■ REQUIRED ACTION ■
Search the data below for "cell"; list each line that holds it.

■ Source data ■
Relaxed crystal structures

Ba2Ta3O9 (P-3m1), relaxed in r2SCAN:
{"group": "P-3m1", "cell": {"a": 5.686, "c": 6.991}, "sites": [["Ba", "2d", "1/3", "2/3", 0.6745], ["Ta", "1b", 0, 0, 0.5], ["Ta", "2d", "1/3", "2/3", 0.1603], ["O", "3e", 0.5, 0, 0], ["O", "6i", 0.1694, 0.8306, 0.3388]]}

Cr 1.594 9.802 10.098
Cr 5.046 9.885 10.161
Cr 7.846 1.88 10.294
Cr 5.417 1.863 10.422
Cr 10.158 1.964 10.53
Cr 6.227 7.325 10.522
Cr 1.511 3.897 10.557
Cr 1.881 6.901 10.621
Cr 4.974 5.01 10.699
Cr 2.788 1.301 10.764
Cr 9.243 10.147 11.04
Cr 8.733 6.818 11.082
Cr 8.928 4.206 11.704
Cr 0.368 8.523 11.722
Cr 7.171 0.301 11.809
Cr 2.946 9.418 11.761
Cr 0.715 0.527 11.91
Cr 3.845 2.987 11.869
Cr 6.548 3.039 11.879
Cr 0.279 5.733 11.877
Cr 2.674 5.096 12.099
Cr 6.837 5.773 12.15
Cr 4.204 6.922 12.058
Cr 5.552 8.76 12.122
Cr 1.129 3.079 12.347
Cr 4.947 0.712 12.494
Cr 7.98 8.336 12.452
Cr 9.082 1.975 12.578
Cr 2.03 7.419 12.961
Cr 5.011 4.674 13.139
Cr 2.824 1.154 13.267
Cr 8.647 5.905 13.68
Cr 10.274 7.596 13.694
Cr 9.272 10.226 13.668
Cr 1.276 9.664 13.886
Cr 7.146 1.517 14.003
Cr 9.895 3.859 13.951
Cr 7.355 3.962 14.036
Cr 5.995 7.126 14.004
Cr 1.115 5.374 14.12
Cr 3.913 8.895 14.076
Cr 6.612 9.731 14.116
Cr 4.997 2.576 14.246
Cr 2.837 3.633 14.24
Cr 0.653 1.564 14.295
Cr 3.542 6.255 14.331
Cr 4.785 0.397 14.906
Cr 8.241 8.038 14.917
Cr 8.914 2.031 15.25
Cr 1.855 7.533 15.44
Cr 5.022 4.828 15.481
Cr 2.732 1.734 15.566
Cr 10.128 6.259 15.592
Cr 2.486 9.862 15.684
Cr 10.441 8.804 15.792
Cr 6.451 8.805 16.016
Cr 8.345 10.323 15.989
Cr 7.051 3.292 16.143
Cr 0.252 0.461 16.188
Ag 7.175 6.035 16.203
Cr 6.449 1.183 16.312
Cr 4.452 2.885 16.396
Ag 0.618 3.314 16.355
Ag 2.585 5.113 16.637
Ag 4.265 7.446 16.625
Cr 8.794 8.045 17.421
Ag 4.312 0.095 17.604
Ag 9.045 4.601 17.57
Ag 9.062 1.737 17.971
Ag 0.583 6.546 18.05
Ag 5.053 5.019 18.088
Ag 2.064 8.913 18.052
Cr 9.766 9.405 18.122
Ag 1.69 1.31 18.199
Ag 6.389 7.486 18.511
Ag 7.073 10.157 18.452
Ag 5.961 2.357 18.687
O 0.807 4.204 19.917
O 10.35 9.186 19.97
O 4.37 8.778 20.121
O 3.003 2.022 20.204
O 7.775 4.909 20.185

Relaxed surfaces of In2GeCdAs4 (I-4)

Miller indices refer to the conventional cell with roughly a = 6.0 Å, c = 11.9 Å. A slab's termination, or an adsorbate's site, needn't be the most stable one. Unless it was free, the lattice is the bulk crystal's, which may come from another functional.

A (110) slab with As2CdIn beyond the crystal's formula (As14Cd4Ge3In7), relaxed in r2SCAN+rVV10:
28
Lattice="7.3082 0 0 -2.4399 6.8889 0 0 0 27.2984" pbc="T T F"
As 1.4 4.154 6.966
As 6.266 0.759 7.282
Cd 1.439 6.629 7.736
In -0.894 3.337 7.764
Ge 7.216 0.069 9.387
As 2.246 0.85 9.417
In 2.302 3.523 9.351
As 4.788 4.496 9.417
As 6.081 0.871 11.417
In 3.58 0.063 11.543
Cd 6.009 3.488 11.519
As 1.189 4.32 11.662
In 7.24 0.048 13.649
Ge 2.352 3.503 13.649
As 4.681 4.272 13.63
As 2.404 1.051 13.668
As 1.193 4.326 15.636
Cd 3.586 0.06 15.78
In 6.004 3.493 15.755
As 6.078 0.866 15.882
Ge 7.212 0.064 17.912
As 2.229 0.875 17.881
In 2.316 3.543 17.948
As 4.817 4.488 17.882
In 1.424 6.618 19.534
Cd -0.9 3.319 19.562
As 6.245 0.729 20.016
As 1.42 4.182 20.332

A (110) slab with As4Cd2In4 beyond the crystal's formula (As20Cd6Ge4In12), relaxed in r2SCAN+rVV10:
42
Lattice="8.4355 0 0 0 11.9366 0 0 0 27.0333" pbc="T T F"
In 2.01 11.351 8.235
As 8.396 7.29 8.874
As 4.126 1.345 8.952
As 4.243 7.332 9.277
As 0.103 1.385 9.353
Cd 2.018 8.64 9.614
Cd 6.251 2.664 9.669
In 6.429 8.668 9.718
In 2.235 2.832 9.83
In 8.383 6.205 11.268
In 4.203 0.186 11.369
As 6.198 4.65 11.354
Ge 4.245 6.167 11.379
As 1.994 10.614 11.425
As 6.445 10.689 11.362
Ge 0.023 0.15 11.456
As 2.211 4.798 11.453
As 0.002 1.599 13.421
As 4.283 7.518 13.434
Cd 2.109 3.164 13.517
In 6.327 3.168 13.517
In 2.109 8.979 13.517
Cd 6.327 9.179 13.517
As 4.215 1.599 13.612
As 8.37 7.518 13.599
Ge 4.194 0.15 15.577
As 2.007 4.798 15.58
As 2.224 10.614 15.609
In 0.015 0.186 15.664
As 6.455 4.65 15.679
Ge 8.408 6.167 15.655
As 6.208 10.689 15.671
In 4.27 6.205 15.766
In 1.983 2.832 17.204
In 6.224 8.668 17.315
Cd 6.403 2.664 17.364
Cd 2.199 8.64 17.419
As 4.114 1.385 17.681
As 8.41 7.332 17.756
As 0.092 1.345 18.082
As 4.257 7.29 18.159
In 2.208 11.351 18.798

A (110) slab with As2Cd2In2 beyond the crystal's formula (As18Cd6Ge4In10), relaxed in r2SCAN+rVV10:
38
Lattice="8.4355 0 0 0 11.9366 0 0 0 23.0806" pbc="T T F"
As 8.336 7.243 6.996
As 0.324 1.217 7.145
As 4.2 7.254 7.231
Cd 1.991 8.554 7.71
In 6.338 8.628 7.767
Cd 7.194 3.059 7.866
In 2.556 2.29 8.191
Ge 0.017 0.073 9.287
As 2.208 4.66 9.313
Ge 4.159 6.133 9.345
As 6.347 10.735 9.326
In 8.398 6.178 9.397
As 2.003 10.565 9.376
In 4.126 0.286 9.502
As 6.158 4.67 9.506
As 0.061 1.547 11.239
As 4.254 7.523 11.387
In 6.327 3.003 11.54
Cd 2.109 3.266 11.54
In 2.109 9.053 11.54
Cd 6.327 9.211 11.54
As 8.399 7.523 11.694
As 4.157 1.547 11.842
In 0.092 0.286 13.578
As 6.495 4.67 13.575
Ge 0.059 6.133 13.735
In 4.256 6.178 13.684
As 2.215 10.565 13.705
Ge 4.201 0.073 13.793
As 2.01 4.66 13.767
As 6.306 10.735 13.754
In 1.662 2.29 14.89
Cd 5.459 3.059 15.215
In 6.315 8.628 15.314
Cd 2.227 8.554 15.37
As 0.018 7.254 15.85
As 3.894 1.217 15.935
As 4.317 7.243 16.085

A (110) slab with As2GeIn beyond the crystal's formula (As14Cd3Ge4In7), relaxed in r2SCAN+rVV10:
28
Lattice="7.3082 0 0 -2.4399 6.8889 0 0 0 27.0429" pbc="T T F"
As 4.908 4.469 6.775
As 2.356 0.709 6.929
In 2.748 3.248 7.707
Ge -2.141 6.626 7.765
Cd 5.94 3.587 9.097
In 3.632 0.043 9.196
As 6.115 0.931 9.199
As 1.154 4.312 9.493
In 7.282 0.049 11.434
As 2.448 1.027 11.365
As 4.701 4.267 11.358
Ge 2.364 3.484 11.458
As 1.191 4.327 13.416
Cd 3.579 0.053 13.521
In 6.014 3.497 13.521
As 6.061 0.877 13.627
Ge 7.248 0.052 15.585
In 2.38 3.453 15.609
As 2.283 0.794 15.678
As 4.85 4.477 15.684
As 6.063 0.917 17.55
In 3.606 0.007 17.847
As 1.158 4.259 17.844
Cd 5.905 3.536 17.946
Ge 2.782 3.25 19.277
In -2.15 6.659 19.336
As 2.552 0.987 20.114
As 4.728 4.215 20.268

A (110) slab with In2 beyond the crystal's formula (As24Cd6Ge6In14), relaxed in r2SCAN+rVV10:
50
Lattice="8.4355 0 0 0 11.9366 0 0 0 31.2511" pbc="T T F"
As 4.219 1.241 8.871
In 0.046 10.448 9.1
As 8.426 1.348 9.535
In 2.267 2.593 9.766
Cd 6.15 2.656 9.761
Ge 4.295 6.434 11.085
In 4.269 0.014 11.224
As 2.377 4.728 11.259
As 6.575 10.545 11.273
As 1.905 10.583 11.338
As 6.156 4.693 11.369
Ge 8.419 0.177 11.684
In 0.061 5.698 11.867
As 4.221 7.469 13.349
Cd 2.223 3.183 13.439
Cd 6.255 9.087 13.432
As 0.044 1.703 13.549
In 6.264 3.114 13.524
In 2.169 9.061 13.477
As 4.213 1.47 13.558
As 8.422 7.564 13.694
In 0 0.101 15.626
Ge 4.218 0.13 15.626
As 2.014 4.665 15.602
As 6.421 4.665 15.649
Ge 0 6.078 15.626
In 4.218 6.166 15.626
As 2.239 10.599 15.642
As 6.197 10.599 15.609
As 0.014 7.564 17.557
As 4.222 1.47 17.693
As 8.391 1.703 17.703
In 2.171 3.114 17.727
Cd 6.213 3.183 17.813
Cd 2.18 9.087 17.819
In 6.267 9.061 17.774
As 4.215 7.469 17.902
In 8.375 5.698 19.385
Ge 0.016 0.177 19.567
As 2.28 4.693 19.882
As 6.53 10.583 19.913
In 4.166 0.014 20.027
As 6.058 4.728 19.992
As 1.86 10.545 19.978
Ge 4.14 6.434 20.166
In 6.169 2.593 21.485
Cd 2.285 2.656 21.49
As 0.01 1.348 21.717
In 8.389 10.448 22.151
As 4.217 1.241 22.38

A (110) slab with Cd2In2 beyond the crystal's formula (As24Cd8Ge6In14), relaxed in r2SCAN+rVV10:
52
Lattice="8.4355 0 0 0 11.9366 0 0 0 31.2511" pbc="T T F"
In 0.311 10.933 8.486
As 4.163 1.215 8.892
As 8.426 1.51 9.553
In 2.311 2.672 9.836
Cd 6.059 2.674 9.79
Cd 8.28 8.611 10.158
As 6.568 10.542 11.195
In 4.212 11.895 11.239
In 8.415 6.165 11.346
As 1.853 10.512 11.275
As 2.221 4.715 11.427
As 6.199 4.68 11.416
Ge 4.222 6.138 11.372
Ge 8.415 0.153 11.6
As 4.249 7.562 13.346
Cd 6.366 9.124 13.418
As 0.016 1.605 13.518
Cd 2.18 3.07 13.545
In 6.286 3.072 13.549
In 2.079 9.031 13.483
As 4.227 1.422 13.562
As 8.412 7.467 13.674
In 0 0.041 15.626
Ge 4.218 0.07 15.626
As 2.036 4.67 15.613
As 6.4 4.67 15.638
Ge 0 6.06 15.626
In 4.218 6.189 15.626
As 2.244 10.555 15.629
As 6.192 10.555 15.622
As 0.024 7.467 17.577
As 4.209 1.422 17.689
As 8.419 1.605 17.733
In 2.149 3.072 17.702
Cd 6.256 3.07 17.706
In 6.357 9.031 17.769
Cd 2.069 9.124 17.833
As 4.187 7.562 17.905
Ge 0.02 0.153 19.651
As 2.236 4.68 19.835
As 6.215 4.715 19.824
Ge 4.214 6.138 19.879
In 0.021 6.165 19.905
As 6.582 10.512 19.976
In 4.224 11.895 20.012
As 1.868 10.542 20.056
Cd 0.156 8.611 21.093
In 6.124 2.672 21.415
Cd 2.376 2.674 21.461
As 0.01 1.51 21.698
As 4.272 1.215 22.359
In 8.124 10.933 22.765

A (110) slab with In2 beyond the crystal's formula (As24Cd6Ge6In14), relaxed in r2SCAN+rVV10:
50
Lattice="8.4355 0 0 0 11.9366 0 0 0 27.2984" pbc="T T F"
As 8.406 7.243 6.957
As 4.223 7.21 7.338
Cd 2.035 8.546 7.802
In 6.384 8.543 7.841
In 4.156 2.716 8.415
In 8.43 5.895 9.188
As 2.329 4.499 9.255
As 6.073 4.467 9.324
Ge 8.431 0.187 9.383
As 1.954 10.627 9.388
As 6.458 10.65 9.402
Ge 4.192 6.076 9.466
In 4.199 0.059 9.555
As 0.022 1.539 11.417
As 4.238 7.502 11.441
Cd 2.102 3.129 11.493
As 0.002 7.345 11.544
In 2.082 8.984 11.508
Cd 6.383 8.997 11.519
In 6.336 3.067 11.56
As 4.2 1.517 11.767
In 0 0.106 13.649
As 1.979 4.624 13.635
Ge 0 6.054 13.649
In 4.218 6.062 13.649
As 2.19 10.533 13.65
As 6.245 10.533 13.649
Ge 4.218 11.935 13.649
As 6.456 4.624 13.664
As 4.235 1.517 15.531
In 2.1 3.067 15.738
Cd 6.334 3.129 15.805
As 8.433 7.345 15.754
Cd 2.052 8.997 15.78
In 6.353 8.984 15.79
As 8.414 1.539 15.881
As 4.197 7.502 15.857
In 4.236 0.059 17.743
Ge 4.243 6.076 17.832
Ge 0.004 0.187 17.916
As 6.481 10.627 17.91
As 1.978 10.65 17.896
As 2.362 4.467 17.975
As 6.107 4.499 18.043
In 0.006 5.895 18.11
In 4.279 2.716 18.884
In 2.052 8.543 19.458
Cd 6.4 8.546 19.497
As 4.213 7.21 19.96
As 0.03 7.243 20.342

A (110) slab with As2Cd3GeIn2 beyond the crystal's formula (As22Cd8Ge6In12), relaxed in r2SCAN+rVV10:
48
Lattice="8.4355 0 0 0 11.9366 0 0 0 27.0333" pbc="T T F"
As 4.482 1.113 7.159
Cd 2.926 2.921 7.926
In 6.755 2.18 8.069
Cd 4.124 8.695 8.172
As 2.232 10.529 8.995
In 8.385 0.046 9.197
As 6.438 4.6 9.164
Ge 8.366 6.122 9.175
As 6.12 10.381 9.163
Ge 4.207 -0.001 9.33
In 4.234 6.154 9.254
As 1.97 4.708 9.42
As 0.022 7.461 11.246
Cd 2.076 9.115 11.236
As 4.262 1.477 11.295
Cd 6.345 3.086 11.383
In 6.337 9 11.41
As 8.419 1.437 11.521
In 2.119 2.981 11.478
As 4.187 7.487 11.57
Ge 0 0.031 13.517
In 4.218 0.017 13.517
As 2.222 4.618 13.545
As 6.214 4.618 13.488
In 0 6.088 13.517
Ge 4.218 6.056 13.517
As 1.97 10.521 13.473
As 6.465 10.521 13.56
As 0.017 1.437 15.513
As 4.248 7.487 15.463
In 6.317 2.981 15.556
In 2.098 9 15.623
As 4.174 1.477 15.738
Cd 2.091 3.086 15.65
As 8.414 7.461 15.788
Cd 6.36 9.115 15.798
As 6.466 4.708 17.614
Ge 4.229 -0.001 17.703
In 0.05 0.046 17.837
In 4.202 6.154 17.779
As 1.997 4.6 17.869
Ge 0.07 6.122 17.858
As 2.315 10.381 17.87
As 6.203 10.529 18.038
Cd 4.311 8.695 18.861
In 1.681 2.18 18.965
Cd 5.509 2.921 19.108
As 3.953 1.113 19.875

A (110) slab with As2CdIn3 beyond the crystal's formula (As10Cd3Ge2In7), relaxed in r2SCAN+rVV10:
22
Lattice="7.3082 0 0 -2.4399 6.8889 0 0 0 27.0333" pbc="T T F"
In 1.64 1.407 8.223
As 1.251 4.153 8.959
As 6.271 0.937 9.289
Cd 1.423 6.74 9.353
In -1.078 3.494 9.783
Ge 7.215 0.159 11.417
As 2.287 0.838 11.359
In 2.218 3.506 11.365
As 4.624 4.604 11.429
As 6.034 0.981 13.409
In 3.6 0.038 13.517
Cd 5.873 3.596 13.517
As 1.084 4.318 13.624
Ge 2.253 3.479 15.617
As 4.507 4.437 15.605
In 7.178 0.183 15.668
As 2.408 1.009 15.674
In 6.089 3.294 17.25
As 1.205 4.109 17.745
Cd 1.425 6.742 17.68
As 6.245 0.879 18.075
In 1.655 1.429 18.81

A (110) slab with Ge2 beyond the crystal's formula (As24Cd6Ge8In12), relaxed in r2SCAN+rVV10:
50
Lattice="8.4355 0 0 0 11.9366 0 0 0 31.2511" pbc="T T F"
As 4.223 7.104 9.148
As 0.067 7.275 9.305
Ge 0.014 4.71 9.381
In 6.278 8.475 9.832
Cd 2.265 8.59 9.882
Ge 0.072 0.443 11.087
As 2.088 4.499 11.147
As 6.31 4.542 11.236
As 6.554 10.686 11.196
Ge 4.167 5.946 11.285
As 1.963 10.67 11.379
In 0.022 6.162 11.815
In 4.282 11.751 11.857
As 4.241 7.404 13.316
As 0.005 1.393 13.383
Cd 1.948 3.125 13.413
Cd 6.203 9.168 13.378
In 6.484 3.105 13.464
In 2.23 9.093 13.527
As 4.214 1.714 13.663
As 8.408 7.747 13.814
In 0 0.029 15.626
Ge 4.218 0.243 15.626
As 1.952 4.64 15.605
As 6.483 4.64 15.646
Ge 0 6.128 15.626
In 4.218 6.06 15.626
As 6.116 10.628 15.578
As 2.319 10.628 15.673
As 0.027 7.747 17.437
As 4.222 1.714 17.588
In 6.206 9.093 17.724
In 1.952 3.105 17.787
Cd 6.488 3.125 17.838
As 8.431 1.393 17.868
As 4.195 7.404 17.935
Cd 2.233 9.168 17.874
In 8.414 6.162 19.436
In 4.154 11.751 19.394
As 6.473 10.67 19.872
As 2.125 4.542 20.015
Ge 4.268 5.946 19.966
As 6.347 4.499 20.104
As 1.881 10.686 20.055
Ge 8.363 0.443 20.164
In 2.158 8.475 21.419
Cd 6.171 8.59 21.369
Ge 8.421 4.71 21.87
As 8.368 7.275 21.946
As 4.212 7.104 22.103

A (110) slab with As2Cd2GeIn beyond the crystal's formula (As10Cd4Ge3In5), relaxed in r2SCAN+rVV10:
22
Lattice="7.3082 0 0 -2.4399 6.8889 0 0 0 27.0333" pbc="T T F"
Cd 0.391 5.06 8.295
As 2.411 0.93 8.875
As 4.915 4.345 9.045
Ge 2.433 3.499 9.196
In -2.238 6.854 9.815
Cd 3.436 0.028 11.208
In -1.194 3.617 11.344
As 1.377 4.266 11.311
As 5.91 0.977 11.589
Ge 7.163 0.102 13.517
As 2.235 0.745 13.486
In 2.489 3.406 13.517
As 4.912 4.534 13.547
As 5.92 0.992 15.444
As 1.306 4.167 15.723
In 1.061 6.807 15.689
Cd 5.989 3.641 15.825
In -2.339 6.711 17.218
Ge 2.383 3.427 17.837
As 2.413 0.806 17.989
As 4.796 4.306 18.159
Cd 0.229 4.831 18.739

■ ANSWER SPACE ■
{"group": "P-3m1", "cell": {"a": 5.686, "c": 6.991}, "sites": [["Ba", "2d", "1/3", "2/3", 0.6745], ["Ta", "1b", 0, 0, 0.5], ["Ta", "2d", "1/3", "2/3", 0.1603], ["O", "3e", 0.5, 0, 0], ["O", "6i", 0.1694, 0.8306, 0.3388]]}
Miller indices refer to the conventional cell with roughly a = 6.0 Å, c = 11.9 Å. A slab's termination, or an adsorbate's site, needn't be the most stable one. Unless it was free, the lattice is the bulk crystal's, which may come from another functional.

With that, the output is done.